__YOUR INSTRUCTIONS__
In the entries below, the lines from the one with "O 0 3.967 15.774" through the one with "Ti -5.012 2.966 7.602" are to be copied exactly; both ends count.

__THE RECORDS__
Relaxed structures: P63/mmc Ti(10-11) on P4/nmm ThOS(001)

3 cells of Ti(10-11) on 3 of ThOS(001), with [2-1-1-3] along [110]; the film is strained by +3.6% and −2.0% in the plane and −1.1% along its normal. The learned potential PET-MAD placed the film on the substrate, for up to three pairs of terminations. DFT then relaxed up to 6 Å on each side of the interface, with the rest of the substrate held and the rest of the film rigid, and the same atoms of each slab alone.

The interface (O24S24Th24Ti36), relaxed in r2SCAN+rVV10:
108
Lattice="3.9669 3.9669 0 -7.9338 3.9669 0 0 0 51.2" pbc="T T F"
S -5.957 3.97 6.572
S -1.99 3.97 6.572
S 1.977 3.97 6.572
Th -0.001 1.981 7.702
Th -3.968 5.948 7.702
Th -0.001 5.948 7.702
O -1.981 1.984 9.033
O -7.931 3.967 9.031
O -3.965 3.967 9.031
O 0.002 3.967 9.031
O -5.948 5.951 9.033
O -1.981 5.951 9.033
Th -5.95 3.969 10.373
Th -1.983 3.969 10.373
Th 1.984 3.969 10.373
S -3.967 1.983 11.459
S 0 1.983 11.459
S -3.967 5.95 11.459
S -5.95 3.967 13.336
S -1.983 3.967 13.336
S 1.983 3.967 13.336
Th -3.967 1.983 14.423
Th 0 1.983 14.423
Th -3.967 5.95 14.423
O 0 0 15.774
O -1.983 1.983 15.774
O 1.983 1.983 15.774
O -3.967 3.967 15.774
O 0 3.967 15.774
O -1.983 5.95 15.774
Th -5.95 3.967 17.125
Th -1.983 3.967 17.125
Th 1.983 3.967 17.125
S -3.967 1.983 18.212
S 0 1.983 18.212
S -3.967 5.95 18.212
S -5.95 3.967 20.089
S -1.983 3.967 20.089
S 1.983 3.967 20.089
Th -3.967 1.983 21.176
Th 0 1.983 21.176
Th -3.967 5.95 21.176
O 0 0 22.527
O -1.983 1.983 22.527
O 1.983 1.983 22.527
O -3.967 3.967 22.527
O 0 3.967 22.527
O -1.983 5.95 22.527
Th -5.95 3.967 23.878
Th -1.983 3.967 23.878
Th 1.983 3.967 23.878
S -3.967 1.983 24.965
S 0 1.983 24.965
S -3.967 5.95 24.965
S -5.95 3.967 26.842
S -1.983 3.967 26.842
S 1.983 3.967 26.842
Th -3.968 1.99 27.865
Th 0.007 1.981 27.851
Th -3.967 5.949 27.872
O 0.004 0.01 29.271
O -1.97 1.988 29.274
O 1.979 1.98 29.262
O -3.966 3.966 29.311
O 0.005 3.968 29.258
O -1.982 5.953 29.31
Th 1.984 3.968 30.539
Th -5.961 3.975 30.579
Th -1.958 3.954 30.553
S 0.102 5.853 31.905
S -4.121 6.053 31.864
S 0.064 2.029 31.958
Ti -1.922 2.123 33.492
Ti -5.958 5.838 33.649
Ti -3.884 7.854 33.59
Ti -0.025 4.09 33.684
Ti -2.865 4.939 33.704
Ti -4.937 3.097 33.914
Ti 2.193 3.938 35.646
Ti -2.941 2.755 35.797
Ti -4.319 5.281 35.799
Ti -0.119 2.298 35.943
Ti -1.359 5.078 36.031
Ti -6.75 3.736 36.075
Ti 1.904 1.96 37.911
Ti -4.71 3.266 37.911
Ti 0.591 4.578 37.896
Ti -0.543 0.459 38.288
Ti -1.866 3.104 38.288
Ti -3.188 5.748 38.288
Ti 0.204 2.66 40.094
Ti -6.407 3.982 40.094
Ti -1.118 5.305 40.094
Ti -2.266 1.157 40.485
Ti -3.588 3.801 40.485
Ti -4.91 6.446 40.485
Ti -0.201 0.708 42.275
Ti -1.523 3.352 42.275
Ti -2.845 5.997 42.275
Ti 1.283 3.133 42.723
Ti -5.328 4.455 42.723
Ti -0.039 5.778 42.723
Ti -1.867 1.442 44.333
Ti -3.19 4.086 44.333
Ti -4.512 6.731 44.333
Ti 0.93 1.28 44.739
Ti -0.392 3.924 44.739
Ti -1.714 6.569 44.739

The strained slab of P63/mmc Ti(10-11) alone (Ti36), relaxed in r2SCAN+rVV10:
36
Lattice="3.9669 3.9669 0 -7.9338 3.9669 0 0 0 25.6" pbc="T T F"
Ti -1.195 1.927 7.193
Ti -2.518 4.571 7.192
Ti -3.841 7.215 7.191
Ti 1.599 1.643 7.601
Ti -5.012 2.966 7.602
Ti 0.278 4.289 7.601
Ti -2.879 2.7 9.277
Ti 2.411 4.024 9.276
Ti -4.202 5.345 9.277
Ti -0.053 2.432 9.688
Ti -6.665 3.753 9.687
Ti -1.376 5.076 9.687
Ti -4.622 3.309 11.506
Ti 0.667 4.631 11.506
Ti -5.944 5.953 11.506
Ti -0.489 0.48 11.895
Ti -1.812 3.124 11.895
Ti -3.134 5.769 11.895
Ti 0.258 2.681 13.701
Ti -6.353 4.003 13.701
Ti -1.064 5.325 13.701
Ti -2.212 1.177 14.091
Ti -3.534 3.822 14.091
Ti -4.856 6.466 14.091
Ti -0.146 0.728 15.881
Ti -1.469 3.373 15.881
Ti -2.791 6.017 15.881
Ti 1.337 3.154 16.33
Ti -5.274 4.476 16.33
Ti 0.015 5.798 16.33
Ti -1.813 1.462 17.94
Ti -3.136 4.106 17.94
Ti -4.458 6.751 17.94
Ti 0.984 1.3 18.345
Ti -0.338 3.945 18.345
Ti -1.66 6.589 18.345

Relaxed crystal structures

CdVO3 (Pnma), relaxed in r2SCAN:
{"group": "Pnma", "cell": {"a": 5.322, "b": 7.549, "c": 5.257}, "sites": [["Cd", "4c", 0.0363, 0.25, 0.4912], ["V", "4a", 0, 0, 0], ["O", "4c", 0.4748, 0.25, 0.5889], ["O", "8d", 0.2123, 0.5449, 0.7012]]}

TmVO3 (Pnma), relaxed in r2SCAN:
{"group": "Pnma", "cell": {"a": 5.631, "b": 7.461, "c": 5.181}, "sites": [["Tm", "4c", 0.0746, 0.25, 0.4783], ["V", "4a", 0, 0, 0], ["O", "4c", 0.4506, 0.25, 0.623], ["O", "8d", 0.1875, 0.5602, 0.691]]}
Relaxed structures: I-42m Cu2HgGeS4(001) on R-3c LaAlO3(01-12)

1 cell of Cu2HgGeS4(001) on 1 of LaAlO3(01-12), with [100] along [01-1-1]; the film is strained by −2.6% and −2.8% in the plane and +3.8% along its normal. The learned potential PET-MAD placed the film on the substrate, for up to three pairs of terminations. DFT then relaxed up to 6 Å on each side of the interface, with the rest of the substrate held and the rest of the film rigid, and the same atoms of each slab alone.

The strained slab of I-42m Cu2HgGeS4(001) alone (10 Cu, 5 Ge, 5 Hg and 20 S atoms), relaxed in r2SCAN+rVV10:
40
Lattice="5.3394 0 0 0 5.3496 0 0 0 38.4" pbc="T T F"
Cu 3.182 0.295 6.747
S 4.497 1.942 6.89
S 1.867 3.997 6.891
Hg 0.514 0.297 8.302
Ge 3.183 2.97 8.398
S 1.97 1.741 9.833
S 4.398 4.198 9.832
Cu 3.183 0.292 11.086
Cu 0.513 2.968 11.072
S 4.645 1.505 12.328
S 1.718 4.434 12.329
Ge 0.514 0.295 13.784
Hg 3.185 2.971 13.788
S 1.722 1.502 15.241
S 4.645 4.438 15.242
Cu 3.182 0.295 16.497
Cu 0.513 2.969 16.493
S 4.388 1.759 17.746
S 1.975 4.18 17.744
Hg 0.515 0.297 19.205
Ge 3.183 2.97 19.201
S 1.975 1.763 20.659
S 4.391 4.176 20.657
Cu 3.182 0.294 21.91
Cu 0.512 2.97 21.914
S 4.645 1.505 23.161
S 1.718 4.434 23.162
Ge 0.514 0.295 24.618
Hg 3.185 2.971 24.622
S 1.722 1.502 26.074
S 4.645 4.438 26.075
Cu 3.183 0.297 27.327
Cu 0.514 2.968 27.335
S 4.401 1.74 28.567
S 1.964 4.203 28.563
Ge 3.181 2.971 29.995
Hg 0.514 0.294 30.12
S 1.866 1.948 31.498
S 4.489 4.002 31.498
Cu 3.172 0.296 31.656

__SOLUTION__
O 0 3.967 15.774
O -1.983 5.95 15.774
Th -5.95 3.967 17.125
Th -1.983 3.967 17.125
Th 1.983 3.967 17.125
S -3.967 1.983 18.212
S 0 1.983 18.212
S -3.967 5.95 18.212
S -5.95 3.967 20.089
S -1.983 3.967 20.089
S 1.983 3.967 20.089
Th -3.967 1.983 21.176
Th 0 1.983 21.176
Th -3.967 5.95 21.176
O 0 0 22.527
O -1.983 1.983 22.527
O 1.983 1.983 22.527
O -3.967 3.967 22.527
O 0 3.967 22.527
O -1.983 5.95 22.527
Th -5.95 3.967 23.878
Th -1.983 3.967 23.878
Th 1.983 3.967 23.878
S -3.967 1.983 24.965
S 0 1.983 24.965
S -3.967 5.95 24.965
S -5.95 3.967 26.842
S -1.983 3.967 26.842
S 1.983 3.967 26.842
Th -3.968 1.99 27.865
Th 0.007 1.981 27.851
Th -3.967 5.949 27.872
O 0.004 0.01 29.271
O -1.97 1.988 29.274
O 1.979 1.98 29.262
O -3.966 3.966 29.311
O 0.005 3.968 29.258
O -1.982 5.953 29.31
Th 1.984 3.968 30.539
Th -5.961 3.975 30.579
Th -1.958 3.954 30.553
S 0.102 5.853 31.905
S -4.121 6.053 31.864
S 0.064 2.029 31.958
Ti -1.922 2.123 33.492
Ti -5.958 5.838 33.649
Ti -3.884 7.854 33.59
Ti -0.025 4.09 33.684
Ti -2.865 4.939 33.704
Ti -4.937 3.097 33.914
Ti 2.193 3.938 35.646
Ti -2.941 2.755 35.797
Ti -4.319 5.281 35.799
Ti -0.119 2.298 35.943
Ti -1.359 5.078 36.031
Ti -6.75 3.736 36.075
Ti 1.904 1.96 37.911
Ti -4.71 3.266 37.911
Ti 0.591 4.578 37.896
Ti -0.543 0.459 38.288
Ti -1.866 3.104 38.288
Ti -3.188 5.748 38.288
Ti 0.204 2.66 40.094
Ti -6.407 3.982 40.094
Ti -1.118 5.305 40.094
Ti -2.266 1.157 40.485
Ti -3.588 3.801 40.485
Ti -4.91 6.446 40.485
Ti -0.201 0.708 42.275
Ti -1.523 3.352 42.275
Ti -2.845 5.997 42.275
Ti 1.283 3.133 42.723
Ti -5.328 4.455 42.723
Ti -0.039 5.778 42.723
Ti -1.867 1.442 44.333
Ti -3.19 4.086 44.333
Ti -4.512 6.731 44.333
Ti 0.93 1.28 44.739
Ti -0.392 3.924 44.739
Ti -1.714 6.569 44.739

The strained slab of P63/mmc Ti(10-11) alone (Ti36), relaxed in r2SCAN+rVV10:
36
Lattice="3.9669 3.9669 0 -7.9338 3.9669 0 0 0 25.6" pbc="T T F"
Ti -1.195 1.927 7.193
Ti -2.518 4.571 7.192
Ti -3.841 7.215 7.191
Ti 1.599 1.643 7.601
Ti -5.012 2.966 7.602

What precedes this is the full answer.